* **WHAT YOU WILL DO**
Below is a set of entries. Print the line that contains "Pb0.9Mn0.1Te (Fm-3m, NaCl" and every later line word for word, through the final one.

* **SUPPLIED MATERIAL**
____________________

Values from experiment

formula	smallest direct gap (lab-measured) [eV]
Pb0.9Mn0.1Te (Fm-3m, NaCl type, p-type, optical, 120 K)	0.46
BaZrO3 (Pm-3m, cubic perovskite, Gamma-Gamma)	5.3
AlAs (F-43m, zincblende, at zone centre, extrapolated to 0 K, 0 K)	3.1
C (Fd-3m, diamond, Γ25'v to Γ15c transition)	7.3
AlAs (F-43m, sphalerite)	3.13
AlAs (F-43m, zinc blende, 300 K)	3.03
SiC (3C, 298 K)	6.0
SnS (film, (111)-oriented, electron-beam deposited)	1.38
AlSb (298 K)	2.21
CdO (polycrystal, degenerate n-type, lower electron concentration (1 to 4e19 cm-3), photocurrent quantum yield spectra)	2.06
CdGa2S4 (I-4, defect chalcopyrite, E perpendicular to c, polarized absorption, in the basal plane)	3.27
Si (at the Γ point)	3.4
CaTiO3 (Pnma, orthorhombic perovskite, Gamma-Gamma, approximate)	3.5
CdGa2Se4 (I-4, direct, photoconductivity)	2.5
Cu1.8Se	2.2
CdO (thermoreflectance, 100 K)	2.28
Bi2Fe4O9 (film, optical)	2.8
HgGa2S4	2.84
GaP (F-43m, zincblende, optical, 2 K)	2.87
AlP (F-43m, zincblende, 77 K)	3.62
Ga0.57Al0.43As (film, reflectivity, 300 K)	1.97
C (Fd-3m, diamond, approximate)	7.5
TlGaS2 (monoclinic, low temperature, exciton peak plus estimated exciton binding energy, exciton absorption)	2.62
CaO (at X, 2 K)	6.88
Si (vertical transition at Gamma, onset of strong direct absorption)	3.4
SnS	1.3
BaSe (at X, 2 K)	3.66
Mn2V2O7 (film, optical direct transition)	1.75
SnS (α, orthorhombic)	1.3
SnS (amorphous, film, vacuum evaporated)	2.18
Ag0.8In1.2Te2.2 (298 K)	0.98
Ga0.73In0.27P (film, photoluminescence, 80 K)	2.48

____________________

* **TASK RESULT**
Pb0.9Mn0.1Te (Fm-3m, NaCl type, p-type, optical, 120 K)	0.46
BaZrO3 (Pm-3m, cubic perovskite, Gamma-Gamma)	5.3
AlAs (F-43m, zincblende, at zone centre, extrapolated to 0 K, 0 K)	3.1
C (Fd-3m, diamond, Γ25'v to Γ15c transition)	7.3
AlAs (F-43m, sphalerite)	3.13
AlAs (F-43m, zinc blende, 300 K)	3.03
SiC (3C, 298 K)	6.0
SnS (film, (111)-oriented, electron-beam deposited)	1.38
AlSb (298 K)	2.21
CdO (polycrystal, degenerate n-type, lower electron concentration (1 to 4e19 cm-3), photocurrent quantum yield spectra)	2.06
CdGa2S4 (I-4, defect chalcopyrite, E perpendicular to c, polarized absorption, in the basal plane)	3.27
Si (at the Γ point)	3.4
CaTiO3 (Pnma, orthorhombic perovskite, Gamma-Gamma, approximate)	3.5
CdGa2Se4 (I-4, direct, photoconductivity)	2.5
Cu1.8Se	2.2
CdO (thermoreflectance, 100 K)	2.28
Bi2Fe4O9 (film, optical)	2.8
HgGa2S4	2.84
GaP (F-43m, zincblende, optical, 2 K)	2.87
AlP (F-43m, zincblende, 77 K)	3.62
Ga0.57Al0.43As (film, reflectivity, 300 K)	1.97
C (Fd-3m, diamond, approximate)	7.5
TlGaS2 (monoclinic, low temperature, exciton peak plus estimated exciton binding energy, exciton absorption)	2.62
CaO (at X, 2 K)	6.88
Si (vertical transition at Gamma, onset of strong direct absorption)	3.4
SnS	1.3
BaSe (at X, 2 K)	3.66
Mn2V2O7 (film, optical direct transition)	1.75
SnS (α, orthorhombic)	1.3
SnS (amorphous, film, vacuum evaporated)	2.18
Ag0.8In1.2Te2.2 (298 K)	0.98
Ga0.73In0.27P (film, photoluminescence, 80 K)	2.48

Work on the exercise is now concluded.